Work item — Return the records below exactly, leaving nothing out.

Start of Dataset content

| Formula | Case | Functional | Remark | Result |
|---|---|---|---|---|
| CCHCHCHCHC/C54-TiSi2(111) (Si-terminated) | - | RPBE//rev-vdW-DF2 | the same calculation in rev-vdW-DF2 missed its lab check | formation energy relative to CH4(g) and H2(g) 9.13 eV |
| holes self-trapped as a peroxide in the +2 charge state in amorphous indium gallium oxide (In:Ga atomic ratio 3:1) | localized within a few Å of a VBM O site, initial d(O–In) = 2.05, 2.14, 2.19 Å, EF = E_CBM, vs. the pristine film | r2SCAN meta-GGA | a learned potential made the glass; not checked against measurements, and a related check on crystals missed; one site in one model | defect formation energy E^f[X^q] for q = +2 1.87 eV |
| substitutional N at the O site in a-InGaZnO with In:Ga:Zn = 2:2:1 | O site originally coordinated by Ga (1.83 Å), Zn (1.99 Å) and In (2.18 Å), EF at the CBM, referenced to ½N2 and ½O2 | HSE06 hybrid DFT | a learned potential made the glass; not checked against measurements, and a related check on crystals missed; one site in one model | defect formation energy E^f[X^q] for q = +1 5.67 eV; defect formation energy E^f[X^q] for q = -1 4.09 eV |
| SiH2N(CH3)2(ads) on Mo(111) | - | r2SCAN+rVV10//rev-vdW-DF2 | the same calculation in rev-vdW-DF2 missed its lab check | reaction energy of formation from gaseous CH4, NH3, SiH4 and H2 -1.84 eV |
| cyclic CH2CH2CHCHCH adsorbed on the Si-terminated HfSi(210) surface (lattice parameters b < c < a) | - | RPBE//rev-vdW-DF2 | the same calculation in rev-vdW-DF2 missed its lab check | formation energy relative to CH4(g) and H2(g) 6.25 eV |
| adsorbed CH3O on Al/Sc-terminated Al3Sc(111) | - | optB88-vdW//rev-vdW-DF2 | the same calculation in rev-vdW-DF2 missed its lab check | E_form (ref. CH4(g), H2O(g), H2(g)) -0.71 eV |
| O vacancy near the amorphous Al2O3/amorphous SiO2 interface | 2-coordinated site (all Si) in a-SiO2, 1.7 Å away from interface 1, EF at the top of the a-Al2O3 valence band, μ set by molecular O2 | HSE06 hybrid DFT | one site in one model; not checked against measurements | E^f (q = +1) 2.58 eV; E^f (q = 0) 4.91 eV |
| adsorbed AlH(N(CH3)3) on Al3Ti(110) with Al termination | - | RPBE//rev-vdW-DF2 | the same calculation in rev-vdW-DF2 missed its lab check | formation energy w.r.t. Al(s) + CH4(g) + NH3(g) + H2(g) 2.84 eV |
| adsorbed NCH2CHN on Al/Ni-terminated NiAl(110) | - | optB88-vdW//rev-vdW-DF2 | the same calculation in rev-vdW-DF2 missed its lab check | E_form (ref. NH3(g), CH4(g), H2(g)) 2.31 eV |
| CH2C(CH)OH(ads) on Pt(111) | - | RPBE//rev-vdW-DF2 | the same calculation in rev-vdW-DF2 missed its lab check | E_form (ref. CH4(g), H2O(g), H2(g)) 4.23 eV |
| Ru(Me-amd)(CO)2 adsorbed on Ru(10-11) | Me-amd: N,N'-dimethylacetamidinate | rev-vdW-DF2 | this method missed its lab check | formation energy relative to Ru(s), CH4(g), NH3(g), H2O(g) and H2(g) 4.54 eV |
| interstitial F in amorphous In-Ga-Zn oxide (In:Ga:Zn = 3:1:2) | at a site where it rests at charge -1 as a fluoride ion, with F bonded to Zn at 1.93 Å, Zn at 2.09 Å, Zn at 2.16 Å, Fermi level at the conduction band minimum, against ½F2 | HSE06 (relaxed in HSE06) | a learned potential made the glass; not checked against measurements; one site in one model; includes a lasting rearrangement of the glass | defect formation energy E^f[X^q] for q = -1 -3.30 eV |
| N2 interstitial in amorphous InGaZnO4 with a low mass density of 4.75 g cm⁻³ | site adjoining a void, optimized at q = 0 to molecular N2, one N with no M–N bond, the other with a 2.37 Å bond to Zn, εF at the CBM, chemical potential from N2 gas | r2SCAN meta-GGA | a learned potential made the glass; not checked against measurements; without dispersion; one site in one model | defect formation energy E^f[X^q] for q = 0 -0.23 eV |
| Si vacancy close to the SiO2/strained Si0.75Ge0.25(001) interface (in-plane lattice constant of Si) | 3.3 Å into the Si0.75Ge0.25 from interface 2, at a site bonded to 1 Ge + 3 Si, Fermi level at the VBM of Si0.75Ge0.25, against Si | HSE06 hybrid DFT | one site in one model; a nearby site is lower; a lower state of another sort isn't counted; not checked against measurements | E^f (q = 0) 3.10 eV |
| C(CHCH)CHCHCHCH ring adsorbed on Ir(211) | - | rev-vdW-DF2 | this method missed its lab check | formation energy relative to CH4(g) and H2(g) 5.35 eV |
| interstitial chlorine in amorphous indium zinc oxide (In:Zn = 1:1) | at a site where it rests at charge -1 as a chloride ion, with Cl bonded to In at 2.51 Å, Zn at 2.57 Å, Zn at 2.69 Å, Zn at 2.75 Å, Fermi level at the conduction band minimum, against ½Cl2 | HSE06 hybrid DFT | a learned potential made the glass; not checked against measurements; one site in one model | defect formation energy E^f[X^q] for q = -1 0.12 eV |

End of Dataset content

Answer to this task —
| Formula | Case | Functional | Remark | Result |
|---|---|---|---|---|
| CCHCHCHCHC/C54-TiSi2(111) (Si-terminated) | - | RPBE//rev-vdW-DF2 | the same calculation in rev-vdW-DF2 missed its lab check | formation energy relative to CH4(g) and H2(g) 9.13 eV |
| holes self-trapped as a peroxide in the +2 charge state in amorphous indium gallium oxide (In:Ga atomic ratio 3:1) | localized within a few Å of a VBM O site, initial d(O–In) = 2.05, 2.14, 2.19 Å, EF = E_CBM, vs. the pristine film | r2SCAN meta-GGA | a learned potential made the glass; not checked against measurements, and a related check on crystals missed; one site in one model | defect formation energy E^f[X^q] for q = +2 1.87 eV |
| substitutional N at the O site in a-InGaZnO with In:Ga:Zn = 2:2:1 | O site originally coordinated by Ga (1.83 Å), Zn (1.99 Å) and In (2.18 Å), EF at the CBM, referenced to ½N2 and ½O2 | HSE06 hybrid DFT | a learned potential made the glass; not checked against measurements, and a related check on crystals missed; one site in one model | defect formation energy E^f[X^q] for q = +1 5.67 eV; defect formation energy E^f[X^q] for q = -1 4.09 eV |
| SiH2N(CH3)2(ads) on Mo(111) | - | r2SCAN+rVV10//rev-vdW-DF2 | the same calculation in rev-vdW-DF2 missed its lab check | reaction energy of formation from gaseous CH4, NH3, SiH4 and H2 -1.84 eV |
| cyclic CH2CH2CHCHCH adsorbed on the Si-terminated HfSi(210) surface (lattice parameters b < c < a) | - | RPBE//rev-vdW-DF2 | the same calculation in rev-vdW-DF2 missed its lab check | formation energy relative to CH4(g) and H2(g) 6.25 eV |
| adsorbed CH3O on Al/Sc-terminated Al3Sc(111) | - | optB88-vdW//rev-vdW-DF2 | the same calculation in rev-vdW-DF2 missed its lab check | E_form (ref. CH4(g), H2O(g), H2(g)) -0.71 eV |
| O vacancy near the amorphous Al2O3/amorphous SiO2 interface | 2-coordinated site (all Si) in a-SiO2, 1.7 Å away from interface 1, EF at the top of the a-Al2O3 valence band, μ set by molecular O2 | HSE06 hybrid DFT | one site in one model; not checked against measurements | E^f (q = +1) 2.58 eV; E^f (q = 0) 4.91 eV |
| adsorbed AlH(N(CH3)3) on Al3Ti(110) with Al termination | - | RPBE//rev-vdW-DF2 | the same calculation in rev-vdW-DF2 missed its lab check | formation energy w.r.t. Al(s) + CH4(g) + NH3(g) + H2(g) 2.84 eV |
| adsorbed NCH2CHN on Al/Ni-terminated NiAl(110) | - | optB88-vdW//rev-vdW-DF2 | the same calculation in rev-vdW-DF2 missed its lab check | E_form (ref. NH3(g), CH4(g), H2(g)) 2.31 eV |
| CH2C(CH)OH(ads) on Pt(111) | - | RPBE//rev-vdW-DF2 | the same calculation in rev-vdW-DF2 missed its lab check | E_form (ref. CH4(g), H2O(g), H2(g)) 4.23 eV |
| Ru(Me-amd)(CO)2 adsorbed on Ru(10-11) | Me-amd: N,N'-dimethylacetamidinate | rev-vdW-DF2 | this method missed its lab check | formation energy relative to Ru(s), CH4(g), NH3(g), H2O(g) and H2(g) 4.54 eV |
| interstitial F in amorphous In-Ga-Zn oxide (In:Ga:Zn = 3:1:2) | at a site where it rests at charge -1 as a fluoride ion, with F bonded to Zn at 1.93 Å, Zn at 2.09 Å, Zn at 2.16 Å, Fermi level at the conduction band minimum, against ½F2 | HSE06 (relaxed in HSE06) | a learned potential made the glass; not checked against measurements; one site in one model; includes a lasting rearrangement of the glass | defect formation energy E^f[X^q] for q = -1 -3.30 eV |
| N2 interstitial in amorphous InGaZnO4 with a low mass density of 4.75 g cm⁻³ | site adjoining a void, optimized at q = 0 to molecular N2, one N with no M–N bond, the other with a 2.37 Å bond to Zn, εF at the CBM, chemical potential from N2 gas | r2SCAN meta-GGA | a learned potential made the glass; not checked against measurements; without dispersion; one site in one model | defect formation energy E^f[X^q] for q = 0 -0.23 eV |
| Si vacancy close to the SiO2/strained Si0.75Ge0.25(001) interface (in-plane lattice constant of Si) | 3.3 Å into the Si0.75Ge0.25 from interface 2, at a site bonded to 1 Ge + 3 Si, Fermi level at the VBM of Si0.75Ge0.25, against Si | HSE06 hybrid DFT | one site in one model; a nearby site is lower; a lower state of another sort isn't counted; not checked against measurements | E^f (q = 0) 3.10 eV |
| C(CHCH)CHCHCHCH ring adsorbed on Ir(211) | - | rev-vdW-DF2 | this method missed its lab check | formation energy relative to CH4(g) and H2(g) 5.35 eV |
| interstitial chlorine in amorphous indium zinc oxide (In:Zn = 1:1) | at a site where it rests at charge -1 as a chloride ion, with Cl bonded to In at 2.51 Å, Zn at 2.57 Å, Zn at 2.69 Å, Zn at 2.75 Å, Fermi level at the conduction band minimum, against ½Cl2 | HSE06 hybrid DFT | a learned potential made the glass; not checked against measurements; one site in one model | defect formation energy E^f[X^q] for q = -1 0.12 eV |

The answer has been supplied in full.